> [WHAT IS BEING ASKED]:
Produce word for word the lines of the data below running from the one that has "isolated pair of" to the one that has "atoms, defect-free, quenched", inclusive, and no others.

Collected data entries
{"formula": "gas-phase ion-pair dissociation e⁻ + SnOCl → SnO⁺ + Cl⁻ + e⁻", "xc": "CCSD(T)//ωB97X-D3(BJ)", "remark": "not checked against measurements", "Eth (thermochemical, 0 K) [eV]": 7.94}
{"formula": "polar orthorhombic HfO₂", "sg": "Pca2₁, #29", "case": "pair made of a substitutional fluorine impurity at the oxygen site and an oxygen vacancy, in the lowest form on its migration path", "xc": "HSE06 hybrid DFT", "remark": "the pair may not be bound; a rival form or path lies close; not checked against measurements", "relaxation volume for q = +3, EF at the VBM [Å3]": 2.5, "relaxation volume for q = +3, EF at the CBM [Å3]": 6.7}
{"formula": "TiO₂ (anatase, 16 f.u.) with 2 of the Ti sites occupied by Dy and 1 of the O sites vacant", "case": "lowest arrangement found, stress-free, space group Pm, the ideal anatase cell's axes a ≤ b, single domain at 0 K and fixed strain", "xc": "DFT-LDA", "remark": "the same calculation in r2SCAN+rVV10 missed its lab check; the anatase cell is probably only metastable; a very soft mode makes the permittivity uncertain along one axis; functionals disagree on whether it's polar; the cell is polar, so this may be a frozen ferroelectric's response", "min. principal dielectric constant (static)": 22.3, "intermediate principal value of the static permittivity tensor": 43.7, "highest principal value of the static permittivity tensor": 131}
{"formula": "an isolated pair of neutral F and Bi atoms", "case": "lowest electronic state found, spin-unrestricted", "xc": "scalar-relativistic r2SCAN", "remark": "spin-contaminated, so the true ground state's may differ", "net number of unpaired electrons at 0.35 Å": 0.00}
{"formula": "the reaction Ru(C6H6)(chd)* + O* → Ru(chd)* + cyclo[CH(O)CHCHCHCHCH]* on Ru(10-15)", "case": "chd: 1,3-cyclohexadiene", "xc": "rev-vdW-DF2", "remark": "this method missed its lab check; an earlier saddle may be higher", "transition-state energy relative to the separately adsorbed reactants [eV]": 2.28}
{"formula": "amorphous InGaZnO₄", "case": "96 O atoms, defect-free, quenched sample 5", "xc": "r2SCAN meta-GGA", "remark": "not checked against measurements; a learned potential made the glass", "one-sigma scatter of initial-state 1s BE shifts among O atoms [eV]": 0.33, "most negative initial-state O 1s XPS chemical shift from the mean binding energy [eV]": -0.67, "max. initial-state O 1s BE shift (vs. the mean of these O atoms) [eV]": 0.68}
{"formula": "Sn in place of one Rh atom 0.8 Å below the Si-terminated MnP-type RhSi(011) surface", "case": "axes b < a < c, Sn relaxes off the site", "xc": "r2SCAN+rVV10 on rescaled rev-vdW-DF2 geometries", "remark": "the same calculation in rev-vdW-DF2 missed its lab check on pure metals; reference state: a whole plane shifted sideways, so it may depend on the slab's size", "E_seg (vs. equivalent site 3.3 Å deep, negative when this site is preferred) [eV]": -1.53}
{"formula": "La2O3", "sg": "P-3m1", "case": "A-type structure, in shear on (11-20) along [0001], other stresses relaxed", "xc": "r2SCAN meta-GGA", "remark": "the indices depend on the axes' setting, which may be turned 180° about c from the usual one", "minimum phonon frequency over q-points commensurate with a small supercell at a shear strain of 28% (excluding acoustic modes at Γ, imaginary given as negative) [THz]": 1.74}
{"formula": "amorphous In₂O₃", "case": "O atom (neighbours In at 2.10 Å (which has 6 O), In at 2.19 Å (6 O), In at 2.19 Å (6 O)), defect-free, quenched sample 4, 1 eV broadening, energy scale calibrated to ZnO's measured peak", "xc": "LAK with a full core hole on r2SCAN geometries", "remark": "not checked against measurements; a learned potential made the glass", "maximum cross-section σ_max of the 1st of 5 O K-edge absorption peaks [Mb]": 0.97, "O K-edge XAS intensity at the top of peak 2 of 5 (as a cross section) [Mb]": 0.63, "O K-edge absorption cross section at the 3rd of 5 peaks [Mb]": 0.81, "photoabsorption cross-section σ at O K-edge peak 4 of 5 [Mb]": 0.37, "photoabsorption cross-section σ at O K-edge peak 5 of 5 [Mb]": 0.43}
{"formula": "amorphous indium gallium zinc oxide with an atomic ratio of In:Ga:Zn = 5:1:6", "case": "O atom (bonded to 4 In and 1 Zn; 2.97 Å from the defect) at an O vacancy holding one H (charge +1; as H on metal; the missing O was bonded to 4 In; nearest metals In at 1.9 Å, In at 2.3 Å, In at 2.3 Å, In at 2.4 Å and In at 3.8 Å)", "xc": "r2SCAN meta-GGA", "remark": "not checked against measurements; a learned potential made the glass; without the cell's charged background, about 0.2 eV higher per unit of positive charge; with the core hole its sign may differ", "O 1s BE shift (initial state only) vs. mean O BE of the defect-free film [eV]": 0.11, "initial-state O 1s core-level shift (CLS) from the same atom's binding energy in the pristine structure [eV]": 0.07}
{"formula": "gas-phase reaction La(SiMe3)Cl2 → LaCl2 + SiMe3", "xc": "a collision-limit estimate on CCSD(T)//PBE0-D3(BJ)", "remark": "not checked against measurements", "log10 of an upper bound on the high-pressure rate constant in s⁻¹ at 200 °C": -6.8, "log10 of an upper bound on the high-pressure rate constant in s⁻¹ at 300 °C": -2.3, "log10 of an upper bound on the high-pressure rate constant in s⁻¹ at 400 °C": 0.8}
{"formula": "the aqueous equilibrium [MoO2(C2H4NO2)(OH)(H2O)] ⇌ [MoO3(C2H4NO2)(H2O)]⁻ + H⁺", "case": "ligand, in any protonation state: glycinate", "xc": "ωB97M-V/SMD//B3LYP-D4 with 12 explicit outer waters", "remark": "this method missed its lab check; the method's mean absolute error on like measurements is 1.6 log units", "ionisation constant pKa at 25 °C": 0.3, "ΔG°_rxn(25 °C) [kJ/mol]": 1.5}
{"formula": "wurtzite GaN with Be on 12.5% of the cation sites and Sn on 12.5% of the cation sites", "case": "stress-free, one quasi-random Ga36Be6Sn6N48 cell, single domain", "xc": "r2SCAN+rVV10", "remark": "not checked against measurements", "piezoelectric tensor component e33 [C m⁻²]": 0.89, "piezoelectric tensor component e31 [C m⁻²]": -0.45, "piezoelectric tensor component e15 [C m⁻²]": -0.29, "clamped-film piezoelectric coefficient e31,f [C m⁻²]": -0.69}
{"formula": "near-interface oxygen vacancy in a-Al₂O₃/a-InGaZn₄O₇", "case": "0.1 Å into the amorphous Al2O3 from interface 1, at a site bonded to 2 Al + 2 Zn", "xc": "HISS", "remark": "one site in one model; one charge is only metastable; a nearby site is lower; a lower state of another sort isn't counted; not converged with the cell's size; a lower structure may be missing; the same calculation in HSE06 missed its lab check", "+2/+1 trap level above the valence band edge of amorphous InGaZn₄O₇ [eV]": 3.78}
{"formula": "bare β-Ga₂O₃ (010) surface", "case": "Hf atom (in Cl3Hf; bonded to 3 Cl, and to 2 O of the surface) of the adsorbed product of the step HfCl4 → HfCl3* + Cl*, coverage 0.73 per nm²", "xc": "r2SCAN ΔSCF on r2SCAN+rVV10 geometries", "remark": "not checked against measurements; the surface is metastable, as it has a lower form; the product may have lower forms; less sure for a transition metal in a compound", "hafnium 4f7/2 core-electron binding energy shift (ΔCEBE) from Hf bonded to 4 Cl in gaseous HfCl₄ [eV]": -1.28, "Hf 4f7/2 initial-state shift vs. Hf bound to 4 Cl in HfCl₄(g) [eV]": -0.22, "final-state contribution to the Hf 4f7/2 core-level shift relative to Hf bonded to 4 Cl in gas-phase HfCl₄ [eV]": -1.06}
{"formula": "interstitial F at the coincidence interface of C54 TiSi2(001) with Ti-terminated TiN(111)", "case": "one solute atom per 1.38 nm², matched at 7:19 surface cells, rotated by 4.2°, TiN strained by -3.1% and -3.6%, with a the shortest axis and c the longest", "xc": "RPBE", "remark": "the same calculation in r2SCAN missed its lab check; an idealized interface, with no sites tried inside the TiN; the host has moments that may be an artifact; the interface was relaxed in a higher electronic state; the conductor would break within itself first", "Rice-Wang change in work of separation per solute atom, solute on the TiSi₂ fracture surface (negative if embrittling) [eV]": -2.08}
{"formula": "reaction Rh(hfac)(CO)2* + O* → Rh(CF3C(O)CC(CF3)O)(CO)2* + OH* on Rh(211)", "case": "hfac: hexafluoroacetylacetonate", "xc": "harmonic transition-state theory on RPBE//rev-vdW-DF2", "log10 k_fwd (s⁻¹ per site, unit coverages) at 200 °C": -15.5, "log10 k_fwd (s⁻¹ per site, unit coverages) at 300 °C": -10.8, "log10 k_fwd (s⁻¹ per site, unit coverages) at 400 °C": -7.5, "log10 kb (s⁻¹ per site, unit coverages) at 300 °C": -14.6}
{"formula": "bare alpha-Al₂O₃ (0001)", "case": "Al atom (in C4H10AlO; bonded to O and C, and to 3 O of the surface) of reacted AlMe2(OiPr) (split into C4H10AlO (on Al and O) and CH3 (on Al)), coverage 0.73 per nm²", "xc": "r2SCAN+rVV10", "remark": "other products may be lower", "d(Al–O) [Å]": 1.90, "d(Al–C) [Å]": 2.11, "shortest adsorbate–surface Al–O distance [Å]": 1.84, "length of the longest bond from aluminum to surface oxygen [Å]": 1.92, "vertical offset Δz from the highest non-H atom of the pre-adsorption surface [Å]": 1.1}
{"formula": "Ti–O bond cleavage by HCl in the titanium silicate cluster model Ti(OH)₃-OSi(OH)₃ in aqueous solution", "case": "3 further explicit waters, etchant at 1 mol/L, its parts already together, a path on which the metal first binds the new group", "xc": "ωB97M-V/C-PCM//B3LYP-D4", "remark": "this method missed its lab check; the change with temperature is unreliable; the metal has fewer neighbors than in many solids, so may react far more easily than its film; the metal may hold too few waters; ωB97M-V's barriers on metals are below measured ones; forms with a further bridge, which can be much lower, were left out", "log10 of the per-bond transition state theory rate in s⁻¹ at 80 °C with 1 M preformed etchant complex": 6.3}
{"formula": "bare Co(0001)", "case": "ordered monolayer of the carboxylic acid C12H24O2 (R-COOH → RCOO* + ½ H2, R = undecyl), 4.76 molecules per nm², 1 per cell", "xc": "optB88-vdW on rev-vdW-DF2 geometries", "remark": "this kind of calculation missed its lab check; such changes were mostly too negative; noisy by about 0.05 eV", "coating-induced work function change [eV]": -1.46}
{"formula": "gaseous ZnI", "case": "name: zinc monoiodide", "xc": "ωB97X-D3(BJ)", "stockholder (Hirshfeld) charge on Zn [e]": 0.27, "stockholder (Hirshfeld) charge on I [e]": -0.27, "Hirshfeld spin population on the Zn atom": 0.79, "Hirshfeld spin population on the I atom": 0.21}
{"formula": "the gas-phase dissociation Rh(thd)(CO)2 → Rh(CO)2 + thd", "case": "thd: 2,2,6,6-tetramethyl-3,5-heptanedionato", "xc": "ωB97M-V//ωB97X-D3(BJ)", "remark": "not checked against measurements", "bond dissociation energy at 0 K [eV]": 4.21}
{"formula": "wurtzite CoO(0001) with 5.7 bridging OH per nm² (a model of cobalt's native oxide), carrying the product of MoCl5 → MoCl4* + Cl*", "case": "reaction MoCl4* + H2 → MoHCl3* + HCl, 1.40 nm² cell, gas at 10 Pa", "xc": "transition-state theory on r2SCAN+rVV10", "remark": "not checked against measurements; a lower path may exist; a spin crossing wasn't calculated; other bonds change too; the precursor's own reaction is doubtful", "log10 of the reverse rate constant in s⁻¹ at 250 °C": 8.3}
{"formula": "amorphous indium gallium zinc oxide with an atomic ratio of In:Ga:Zn = 10:1:1", "case": "In atom (bonded to 6 O; 3.11 Å from the defect) at interstitial H (charge +1; as a hydroxyl; nearest metals In at 2.5 Å, In at 2.6 Å, In at 2.7 Å, In at 2.9 Å and In at 3.1 Å)", "xc": "r2SCAN meta-GGA", "remark": "such values missed their lab check, which had only other elements; a learned potential made the glass; includes a lasting rearrangement of the glass", "QCC C_Q for In-115 [MHz]": -211, "quadrupolar asymmetry": 0.67}
{"formula": "TiN", "case": "pair made of a substitutional oxygen impurity at the nitrogen site and a nitrogen vacancy, in the lowest form on its migration path", "xc": "DFT (PBEsol)", "remark": "a rival form or path lies close; not checked against measurements", "relaxation volume [Å3]": 0.3}
{"formula": "the gas-phase dissociation SnHBr2⁻ → SnHBr⁻ + Br", "xc": "ωB97M-V//ωB97X-D3(BJ)", "remark": "not checked against measurements", "D(0 K) [eV]": 3.68}
{"formula": "Al(CH₃)₂F on the Al-terminated (100) surface of RuAl", "xc": "RPBE//rev-vdW-DF2", "remark": "the same calculation in rev-vdW-DF2 missed its lab check on binding energies", "ΔG_ads (harmonic approximation, 200 °C, 10 Pa) [eV]": 0.34, "ΔG_ads (harmonic approximation, 300 °C, 10 Pa) [eV]": 0.64, "ΔG_ads (harmonic approximation, 400 °C, 10 Pa) [eV]": 0.93}
{"formula": "the gas-phase reaction Ag(acac) + H2O → Ag(OH) + Hacac", "case": "acac: acetylacetonato", "xc": "ωB97M(2)//PBE0-D3(BJ)", "remark": "not checked against measurements", "ΔH(298 K) of reaction [kJ/mol]": 92.9}
{"formula": "boron substituting for aluminum at the 180-degree domain wall on (10-10) in wurtzite AlN", "case": "the zigzag inversion boundary IDB*, at -2% biaxial strain across the polar axis, charge 0, one defect per 92 Å² of wall", "xc": "r2SCAN on r2SCAN+rVV10 geometries", "remark": "not checked against measurements", "trapping energy of the defect at the domain wall, positive if attractive [eV]": 0.238, "abs(ΔE) between the two domains [eV]": 0.000}
{"formula": "Re(0001) with 3.8 F/nm² on the terrace", "case": "etch step *ReF + *F → ReF2(g) (the Re is an adatom, and takes F from the terrace), 1.05 nm² cell", "xc": "rev-vdW-DF2//r2SCAN+rVV10", "remark": "not checked against measurements", "surface reaction energy before product desorption [eV]": -0.30, "ΔEr to the lowest-energy adsorbed product found [eV]": -0.43}
{"formula": "pristine Cu(111)", "case": "reaction ethanedithiol → C2H5S2* + H* (by S-H scission; ethanedithiol = 1,2-ethanedithiol), 0.88 nm² cell, gas at 10 Pa", "xc": "transition-state theory on r2SCAN+rVV10", "remark": "this method missed its lab check on sticking probabilities; assumes that the H is carried off", "log10 of the net rate per site in s⁻¹ at 150 °C, ignoring competing reactions": 4.4, "log10 of the net rate per site in s⁻¹ at 250 °C, ignoring competing reactions": 4.4, "log10 of the net rate per site in s⁻¹ at 350 °C, ignoring competing reactions": 4.3, "log10 of the net rate per site in s⁻¹ at 450 °C, ignoring competing reactions": 4.3}
{"formula": "GaN", "case": "pair made of a substitutional silicon impurity at the gallium site and fluorine in an interstitial position, in its lowest form at each charge", "xc": "HSE06 hybrid DFT", "remark": "not checked against measurements", "Ω_rel at q = 0 [Å3]": 2.1, "formation energy sensitivity to equibiaxial tensile strain in the (001) plane for the defect with charge 0, ∂E_form/∂ε [meV/%]": -38, "strain sensitivity of the defect formation energy under [100] uniaxial tensile stress, signed minimum over orientations (q = 0) [meV/%]": -19, "strain derivative of the defect formation energy for uniaxial stress along [100] (tensile strain positive), charge state 0, maximum over defect orientations [meV/%]": -10}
Computed values

Compound & Space group & Functional & Result \\
\hline
La$_{3}$As$_{2}$Te & #71 & r²SCAN+rVV10 & 5d-projected electron count per La site in the occupied bands 2.0; 4f-projected electron count per La site in the occupied bands 0.2; centre of gravity of the occupied La 4f states with respect to the Fermi energy -2.20 eV; 4s-projected electron count per As site in the occupied bands 1.5; centre of gravity of the occupied As 4s states with respect to the Fermi energy -10.44 eV; 4p-projected electron count per As site in the occupied bands 3.8 \\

> [TASK RESULT]:
{"formula": "an isolated pair of neutral F and Bi atoms", "case": "lowest electronic state found, spin-unrestricted", "xc": "scalar-relativistic r2SCAN", "remark": "spin-contaminated, so the true ground state's may differ", "net number of unpaired electrons at 0.35 Å": 0.00}
{"formula": "the reaction Ru(C6H6)(chd)* + O* → Ru(chd)* + cyclo[CH(O)CHCHCHCHCH]* on Ru(10-15)", "case": "chd: 1,3-cyclohexadiene", "xc": "rev-vdW-DF2", "remark": "this method missed its lab check; an earlier saddle may be higher", "transition-state energy relative to the separately adsorbed reactants [eV]": 2.28}
{"formula": "amorphous InGaZnO₄", "case": "96 O atoms, defect-free, quenched sample 5", "xc": "r2SCAN meta-GGA", "remark": "not checked against measurements; a learned potential made the glass", "one-sigma scatter of initial-state 1s BE shifts among O atoms [eV]": 0.33, "most negative initial-state O 1s XPS chemical shift from the mean binding energy [eV]": -0.67, "max. initial-state O 1s BE shift (vs. the mean of these O atoms) [eV]": 0.68}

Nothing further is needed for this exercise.